> **THE TASK**: For the data below, count the lines that have the string "states" and state that number by itself.

(Collected data)
Formula, Symmetry, Theory, Density of states effective mass of holes [m0]
rubidium potassium tantalum sulfide RbKTa2S4, P-3m1, ML-r2SCAN meta-GGA, 0.91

# Surrogate-model predictions

| Formula | Space group | System | Method | Remark | Result |
|---|---|---|---|---|---|
| Y3Rh | Pnma, #62 | - | ML-DFT (r2SCAN) | - | imaginary part of the interband dielectric function at 0.75 eV 43.0 |
| Ta4NbRu | P4/mmm | - | ML-DFT (r2SCAN) | - | luminous transmittance T_lum for a 10 nm thin film 18.6 % |
| Ca2GeB2O7 | P-42_1m, #113 | - | ML-DFT (r2SCAN) | - | piezoelectric stress coefficient e33 maximized over crystal orientation 0.06 C/m² |
| PSbTe3 | P21/m | - | ML-r2SCAN+rVV10 | - | imaginary part of the interband dielectric function at 3 eV 20.9 |
| Mn2Hg | Pnma, #62 | - | ML-DFT (r2SCAN) | - | imaginary part of the interband dielectric function at 1 eV 31.7 |
| F-43m BeTe(110) deposited on Pnma SrCaSi(100) | - | - | ML-r2SCAN+rVV10 with HSE06 band edges | - | conduction-band edge of BeTe above that of SrCaSi 0.15 eV |
| tsumoite (bismuth monotelluride) | - | neutral tellurium monovacancy, Te-rich | ML-r2SCAN+rVV10 | - | unrelaxed formation energy E_f 2.07 eV |
| Ca2SiO4 (dicalcium silicate) | I4/mmm, #139 | - | ML-DFT (r2SCAN) | - | electron effective mass for density of states calculations 0.86 m_0 |
| La8Ge5Te | I-4 | - | ML-r2SCAN+rVV10 | - | compressional wave velocity 3.79 km s⁻¹ |
| LiCaAs | Pnma, #62 | - | ML-r2SCAN shifted to the HSE06 gap | - | ideal PCE at 0.5 μm absorber thickness (direct transitions only) 13.7 % |
| Li3Sn(HF2)F6 | C2/c, #15 | - | ML-r2SCAN + spin-orbit coupling | - | valence-band spin-splitting energy 0.00 meV |
| amorphous Fe47Ti43In10 oxide | - | - | ML-r2SCAN with HSE06's shift | a learned potential made the glass; this method failed a lab check | refractive index at 633 nm 2.239 |
| NaMnP | P4/nmm, #129 | at 300 K | ML-DFT (r2SCAN) | - | 100 × τ_4ph⁻¹/τ_total⁻¹ for heat-carrying modes 10.4 |
| CuNi3Sn3Se16 | Im-3m, #229 | - | ML-r2SCAN+rVV10 | - | ratio of absorption cross-section to particle volume for a small sphere suspended in water at wavelengths of 400 to 700 nm 16.2 μm²/μm³ |
| Ti5Mo4Zn | P4/mmm, #123 | - | ML-DFT (r2SCAN) | - | smallest principal plasma frequency 3.57 eV |
| La3TiFe7O17 | Cmmm | - | ML-r2SCAN+U shifted to the HSE06 gap | - | Abbe number (νd) 16.7 |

> **SOLUTION BELOW**: 2